-- Goal of the exercise --
The reply must consist of the entire listing, reproduced exactly.

-- Data block --
* * * *

Calculated properties

Calculations on TiNbSb in Pnma with r2SCAN yield an E_f of -0.4 eV/atom.
Calculations on TiIrSe4 in C2/m with r2SCAN+rVV10 yield an elastic constant C44 of 12.8 GPa, an elastic constant C55 of 16.3 GPa, an elastic constant C66 of 19.4 GPa, an elastic constant C15 of -5.0 GPa, an elastic constant C25 of -2.0 GPa and an elastic constant C35 of -21.2 GPa.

* * * *

-- Exercise response --
Calculated properties

Calculations on TiNbSb in Pnma with r2SCAN yield an E_f of -0.4 eV/atom.
Calculations on TiIrSe4 in C2/m with r2SCAN+rVV10 yield an elastic constant C44 of 12.8 GPa, an elastic constant C55 of 16.3 GPa, an elastic constant C66 of 19.4 GPa, an elastic constant C15 of -5.0 GPa, an elastic constant C25 of -2.0 GPa and an elastic constant C35 of -21.2 GPa.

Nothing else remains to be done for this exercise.